YOUR ASSIGNMENT: Restate, word for word, the lines from the opening line of the data through the line containing "Within ML-r²SCAN+rVV10, melt-quenched amorphous SiGeOxNy", both included, and nothing else.

Data entries:
╭──
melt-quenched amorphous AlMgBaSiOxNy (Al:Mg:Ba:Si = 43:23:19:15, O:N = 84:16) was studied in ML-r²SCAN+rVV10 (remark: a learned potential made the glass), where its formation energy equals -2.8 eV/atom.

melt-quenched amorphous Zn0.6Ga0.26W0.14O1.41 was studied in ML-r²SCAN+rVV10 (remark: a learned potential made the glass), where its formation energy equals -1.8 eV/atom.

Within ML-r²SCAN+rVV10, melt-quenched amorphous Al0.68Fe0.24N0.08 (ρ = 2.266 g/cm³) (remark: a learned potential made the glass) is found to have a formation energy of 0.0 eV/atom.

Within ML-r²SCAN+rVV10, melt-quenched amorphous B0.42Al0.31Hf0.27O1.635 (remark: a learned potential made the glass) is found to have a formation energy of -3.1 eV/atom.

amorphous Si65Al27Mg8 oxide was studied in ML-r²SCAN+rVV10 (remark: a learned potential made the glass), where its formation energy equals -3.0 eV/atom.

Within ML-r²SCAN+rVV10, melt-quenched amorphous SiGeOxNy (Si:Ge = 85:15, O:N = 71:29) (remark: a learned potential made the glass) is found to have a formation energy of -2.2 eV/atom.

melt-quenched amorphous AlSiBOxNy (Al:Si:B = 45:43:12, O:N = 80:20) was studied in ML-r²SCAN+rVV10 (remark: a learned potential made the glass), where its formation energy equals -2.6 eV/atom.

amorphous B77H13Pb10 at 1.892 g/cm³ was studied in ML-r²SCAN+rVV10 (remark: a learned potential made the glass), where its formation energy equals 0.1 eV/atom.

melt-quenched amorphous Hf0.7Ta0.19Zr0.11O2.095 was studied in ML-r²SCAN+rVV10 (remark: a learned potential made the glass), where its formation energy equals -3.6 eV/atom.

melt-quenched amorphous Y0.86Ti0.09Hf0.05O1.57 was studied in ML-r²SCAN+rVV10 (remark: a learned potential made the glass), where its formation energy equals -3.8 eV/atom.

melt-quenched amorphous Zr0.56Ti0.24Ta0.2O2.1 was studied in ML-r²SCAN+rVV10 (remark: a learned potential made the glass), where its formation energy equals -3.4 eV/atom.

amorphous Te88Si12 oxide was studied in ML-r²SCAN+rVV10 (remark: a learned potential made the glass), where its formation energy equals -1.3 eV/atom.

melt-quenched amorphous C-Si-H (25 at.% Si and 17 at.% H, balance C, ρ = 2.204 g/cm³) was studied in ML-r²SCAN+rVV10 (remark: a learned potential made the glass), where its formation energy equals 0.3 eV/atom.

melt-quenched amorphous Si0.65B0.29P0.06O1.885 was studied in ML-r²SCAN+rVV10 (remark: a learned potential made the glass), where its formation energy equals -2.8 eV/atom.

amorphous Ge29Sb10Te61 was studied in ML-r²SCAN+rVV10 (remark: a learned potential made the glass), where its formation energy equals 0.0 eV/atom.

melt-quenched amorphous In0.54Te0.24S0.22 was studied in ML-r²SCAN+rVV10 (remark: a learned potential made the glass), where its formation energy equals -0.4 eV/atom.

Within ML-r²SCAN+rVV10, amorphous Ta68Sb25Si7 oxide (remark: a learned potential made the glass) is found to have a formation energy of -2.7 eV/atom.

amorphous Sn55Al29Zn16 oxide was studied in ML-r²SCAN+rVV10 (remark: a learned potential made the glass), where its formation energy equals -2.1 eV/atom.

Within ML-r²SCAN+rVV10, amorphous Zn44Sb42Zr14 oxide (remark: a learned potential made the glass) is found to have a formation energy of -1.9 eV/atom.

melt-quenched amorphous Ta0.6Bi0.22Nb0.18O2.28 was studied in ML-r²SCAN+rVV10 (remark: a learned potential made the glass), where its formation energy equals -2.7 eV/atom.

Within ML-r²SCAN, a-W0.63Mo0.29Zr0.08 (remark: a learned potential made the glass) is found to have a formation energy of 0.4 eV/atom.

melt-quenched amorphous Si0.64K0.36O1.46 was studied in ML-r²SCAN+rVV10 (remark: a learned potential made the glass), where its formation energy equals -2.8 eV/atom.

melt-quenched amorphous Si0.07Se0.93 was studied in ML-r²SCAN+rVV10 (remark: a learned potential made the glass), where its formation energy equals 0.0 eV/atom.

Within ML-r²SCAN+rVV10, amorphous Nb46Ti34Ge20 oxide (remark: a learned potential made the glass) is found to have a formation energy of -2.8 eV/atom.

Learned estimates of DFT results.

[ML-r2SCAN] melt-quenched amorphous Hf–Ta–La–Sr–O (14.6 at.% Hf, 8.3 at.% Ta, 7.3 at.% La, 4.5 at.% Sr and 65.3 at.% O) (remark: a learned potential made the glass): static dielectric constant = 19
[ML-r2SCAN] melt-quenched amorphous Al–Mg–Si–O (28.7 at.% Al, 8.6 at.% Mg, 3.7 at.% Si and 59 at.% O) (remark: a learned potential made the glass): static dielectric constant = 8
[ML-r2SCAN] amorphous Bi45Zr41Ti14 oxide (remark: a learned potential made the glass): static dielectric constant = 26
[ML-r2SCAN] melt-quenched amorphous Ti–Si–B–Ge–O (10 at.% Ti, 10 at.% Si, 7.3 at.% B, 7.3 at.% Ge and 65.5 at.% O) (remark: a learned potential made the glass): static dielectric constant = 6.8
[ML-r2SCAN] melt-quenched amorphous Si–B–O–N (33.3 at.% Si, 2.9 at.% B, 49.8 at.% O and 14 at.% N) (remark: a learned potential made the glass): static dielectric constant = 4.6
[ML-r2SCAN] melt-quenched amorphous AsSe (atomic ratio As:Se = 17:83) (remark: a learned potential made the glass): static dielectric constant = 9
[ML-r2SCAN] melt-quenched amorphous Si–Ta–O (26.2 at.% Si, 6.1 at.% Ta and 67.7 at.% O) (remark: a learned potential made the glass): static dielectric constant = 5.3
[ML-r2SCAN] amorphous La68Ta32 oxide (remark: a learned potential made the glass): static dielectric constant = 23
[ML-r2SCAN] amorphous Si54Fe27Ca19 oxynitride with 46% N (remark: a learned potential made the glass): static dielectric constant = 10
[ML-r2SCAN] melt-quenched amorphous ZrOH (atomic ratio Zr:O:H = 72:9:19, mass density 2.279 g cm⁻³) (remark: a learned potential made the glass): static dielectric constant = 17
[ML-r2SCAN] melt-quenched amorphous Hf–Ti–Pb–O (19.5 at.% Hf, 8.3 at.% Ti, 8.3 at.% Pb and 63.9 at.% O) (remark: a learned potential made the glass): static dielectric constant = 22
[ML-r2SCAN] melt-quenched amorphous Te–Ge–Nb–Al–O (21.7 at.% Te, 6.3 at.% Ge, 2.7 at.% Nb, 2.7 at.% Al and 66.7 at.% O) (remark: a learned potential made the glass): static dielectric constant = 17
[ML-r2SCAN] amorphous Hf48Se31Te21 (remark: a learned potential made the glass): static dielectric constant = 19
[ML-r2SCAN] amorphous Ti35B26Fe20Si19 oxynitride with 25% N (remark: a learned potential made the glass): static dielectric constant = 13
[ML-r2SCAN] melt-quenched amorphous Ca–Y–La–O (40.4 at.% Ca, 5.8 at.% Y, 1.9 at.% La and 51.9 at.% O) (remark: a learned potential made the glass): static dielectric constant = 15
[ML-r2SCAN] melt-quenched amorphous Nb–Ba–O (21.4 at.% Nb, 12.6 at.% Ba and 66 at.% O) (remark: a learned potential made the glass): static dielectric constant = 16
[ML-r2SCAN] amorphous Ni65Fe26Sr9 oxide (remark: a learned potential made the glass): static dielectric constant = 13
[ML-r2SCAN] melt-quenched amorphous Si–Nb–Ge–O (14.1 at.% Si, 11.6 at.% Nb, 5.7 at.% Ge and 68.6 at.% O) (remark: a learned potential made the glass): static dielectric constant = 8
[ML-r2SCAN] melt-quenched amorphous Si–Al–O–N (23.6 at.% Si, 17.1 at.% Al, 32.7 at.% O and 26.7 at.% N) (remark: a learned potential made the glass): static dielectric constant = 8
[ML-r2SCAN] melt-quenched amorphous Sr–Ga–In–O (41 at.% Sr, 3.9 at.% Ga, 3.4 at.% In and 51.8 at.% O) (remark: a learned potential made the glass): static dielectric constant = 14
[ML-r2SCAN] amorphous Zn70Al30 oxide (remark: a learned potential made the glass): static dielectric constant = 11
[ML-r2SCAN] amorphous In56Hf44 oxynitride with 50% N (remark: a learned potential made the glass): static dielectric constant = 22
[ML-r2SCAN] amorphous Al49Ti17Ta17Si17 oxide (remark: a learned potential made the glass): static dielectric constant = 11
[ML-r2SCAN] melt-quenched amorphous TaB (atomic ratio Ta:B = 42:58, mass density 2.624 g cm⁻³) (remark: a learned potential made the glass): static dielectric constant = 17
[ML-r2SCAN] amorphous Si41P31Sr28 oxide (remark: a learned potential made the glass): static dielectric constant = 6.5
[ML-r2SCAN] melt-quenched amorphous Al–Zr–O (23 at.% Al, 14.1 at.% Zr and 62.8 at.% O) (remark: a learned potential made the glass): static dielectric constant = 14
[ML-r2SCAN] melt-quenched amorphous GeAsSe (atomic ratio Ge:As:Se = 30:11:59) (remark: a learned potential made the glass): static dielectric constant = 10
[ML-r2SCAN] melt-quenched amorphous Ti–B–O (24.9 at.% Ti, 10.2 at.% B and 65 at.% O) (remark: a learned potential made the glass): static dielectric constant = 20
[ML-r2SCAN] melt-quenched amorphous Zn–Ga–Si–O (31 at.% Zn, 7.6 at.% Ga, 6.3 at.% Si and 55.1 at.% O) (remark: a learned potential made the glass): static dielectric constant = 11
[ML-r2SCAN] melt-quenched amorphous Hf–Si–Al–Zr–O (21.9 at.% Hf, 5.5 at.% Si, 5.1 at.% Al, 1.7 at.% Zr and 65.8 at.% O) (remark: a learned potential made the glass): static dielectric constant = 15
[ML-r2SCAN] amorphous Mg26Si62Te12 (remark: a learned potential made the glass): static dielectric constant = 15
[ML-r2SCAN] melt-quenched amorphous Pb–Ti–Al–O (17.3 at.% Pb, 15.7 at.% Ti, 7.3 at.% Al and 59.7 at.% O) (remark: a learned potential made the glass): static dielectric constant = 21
╰──
REPLY:
melt-quenched amorphous AlMgBaSiOxNy (Al:Mg:Ba:Si = 43:23:19:15, O:N = 84:16) was studied in ML-r²SCAN+rVV10 (remark: a learned potential made the glass), where its formation energy equals -2.8 eV/atom.

melt-quenched amorphous Zn0.6Ga0.26W0.14O1.41 was studied in ML-r²SCAN+rVV10 (remark: a learned potential made the glass), where its formation energy equals -1.8 eV/atom.

Within ML-r²SCAN+rVV10, melt-quenched amorphous Al0.68Fe0.24N0.08 (ρ = 2.266 g/cm³) (remark: a learned potential made the glass) is found to have a formation energy of 0.0 eV/atom.

Within ML-r²SCAN+rVV10, melt-quenched amorphous B0.42Al0.31Hf0.27O1.635 (remark: a learned potential made the glass) is found to have a formation energy of -3.1 eV/atom.

amorphous Si65Al27Mg8 oxide was studied in ML-r²SCAN+rVV10 (remark: a learned potential made the glass), where its formation energy equals -3.0 eV/atom.

Within ML-r²SCAN+rVV10, melt-quenched amorphous SiGeOxNy (Si:Ge = 85:15, O:N = 71:29) (remark: a learned potential made the glass) is found to have a formation energy of -2.2 eV/atom.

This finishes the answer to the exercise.